Exercise aim: Exactly the lines below from the one with "monoclinic Hf2ZrTiS8 in" up to and including the one with "(11-20)-oriented rhombohedral KGdS2" make up the answer, with nothing else added.

### Records to process

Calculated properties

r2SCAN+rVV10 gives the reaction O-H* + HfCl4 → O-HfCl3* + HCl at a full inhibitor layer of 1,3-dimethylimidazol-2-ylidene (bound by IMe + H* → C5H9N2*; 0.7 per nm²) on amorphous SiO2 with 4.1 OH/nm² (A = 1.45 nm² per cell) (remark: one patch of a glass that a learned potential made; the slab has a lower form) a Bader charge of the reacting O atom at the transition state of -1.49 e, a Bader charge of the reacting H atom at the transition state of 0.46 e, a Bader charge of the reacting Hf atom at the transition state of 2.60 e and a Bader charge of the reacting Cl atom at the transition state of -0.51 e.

######
### Records to process

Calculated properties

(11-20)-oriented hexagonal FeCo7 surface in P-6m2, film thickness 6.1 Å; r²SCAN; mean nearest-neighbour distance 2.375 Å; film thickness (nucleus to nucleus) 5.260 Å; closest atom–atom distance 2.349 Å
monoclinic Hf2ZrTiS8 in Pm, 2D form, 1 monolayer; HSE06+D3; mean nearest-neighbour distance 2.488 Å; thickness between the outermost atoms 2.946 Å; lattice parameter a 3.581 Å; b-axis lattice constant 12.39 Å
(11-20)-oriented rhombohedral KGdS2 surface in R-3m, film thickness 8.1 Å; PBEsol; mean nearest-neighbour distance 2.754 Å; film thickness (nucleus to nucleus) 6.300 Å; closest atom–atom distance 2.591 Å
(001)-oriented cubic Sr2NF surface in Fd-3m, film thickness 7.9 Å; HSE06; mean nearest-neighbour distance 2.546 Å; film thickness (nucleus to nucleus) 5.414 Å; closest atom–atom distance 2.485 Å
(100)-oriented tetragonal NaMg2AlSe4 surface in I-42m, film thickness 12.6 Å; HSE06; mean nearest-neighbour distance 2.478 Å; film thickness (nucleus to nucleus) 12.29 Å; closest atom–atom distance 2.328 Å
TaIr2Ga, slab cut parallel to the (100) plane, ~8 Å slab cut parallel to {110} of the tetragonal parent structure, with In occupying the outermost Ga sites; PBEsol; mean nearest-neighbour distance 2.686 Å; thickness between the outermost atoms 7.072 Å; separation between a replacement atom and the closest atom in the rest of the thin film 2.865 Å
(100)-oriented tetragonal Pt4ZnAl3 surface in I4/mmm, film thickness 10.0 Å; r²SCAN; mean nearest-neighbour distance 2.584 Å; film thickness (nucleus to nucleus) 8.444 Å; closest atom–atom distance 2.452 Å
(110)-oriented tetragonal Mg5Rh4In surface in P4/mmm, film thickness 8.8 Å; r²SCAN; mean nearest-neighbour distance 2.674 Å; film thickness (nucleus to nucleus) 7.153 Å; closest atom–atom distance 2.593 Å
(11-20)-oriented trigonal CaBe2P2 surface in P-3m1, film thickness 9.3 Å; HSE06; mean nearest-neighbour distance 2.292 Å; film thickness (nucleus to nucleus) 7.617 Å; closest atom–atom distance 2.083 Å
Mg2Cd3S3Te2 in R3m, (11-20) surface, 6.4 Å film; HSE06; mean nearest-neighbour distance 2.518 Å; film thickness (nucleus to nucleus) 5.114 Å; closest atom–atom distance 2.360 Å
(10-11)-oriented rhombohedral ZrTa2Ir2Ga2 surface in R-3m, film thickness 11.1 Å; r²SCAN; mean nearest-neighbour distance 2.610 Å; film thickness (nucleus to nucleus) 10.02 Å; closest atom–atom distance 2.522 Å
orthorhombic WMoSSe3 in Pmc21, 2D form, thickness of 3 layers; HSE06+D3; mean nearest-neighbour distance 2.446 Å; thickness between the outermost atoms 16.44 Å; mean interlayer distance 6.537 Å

######
### Records to process

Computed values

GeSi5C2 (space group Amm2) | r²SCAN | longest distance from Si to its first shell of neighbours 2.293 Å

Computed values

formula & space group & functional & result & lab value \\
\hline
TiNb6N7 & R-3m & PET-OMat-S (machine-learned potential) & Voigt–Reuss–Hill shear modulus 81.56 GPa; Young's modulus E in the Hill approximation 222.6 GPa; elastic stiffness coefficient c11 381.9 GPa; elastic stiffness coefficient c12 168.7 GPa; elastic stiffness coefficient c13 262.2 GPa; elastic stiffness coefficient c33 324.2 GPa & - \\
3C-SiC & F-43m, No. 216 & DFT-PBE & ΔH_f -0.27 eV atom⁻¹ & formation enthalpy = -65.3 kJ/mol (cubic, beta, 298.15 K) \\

######

Output for this task:
monoclinic Hf2ZrTiS8 in Pm, 2D form, 1 monolayer; HSE06+D3; mean nearest-neighbour distance 2.488 Å; thickness between the outermost atoms 2.946 Å; lattice parameter a 3.581 Å; b-axis lattice constant 12.39 Å
(11-20)-oriented rhombohedral KGdS2 surface in R-3m, film thickness 8.1 Å; PBEsol; mean nearest-neighbour distance 2.754 Å; film thickness (nucleus to nucleus) 6.300 Å; closest atom–atom distance 2.591 Å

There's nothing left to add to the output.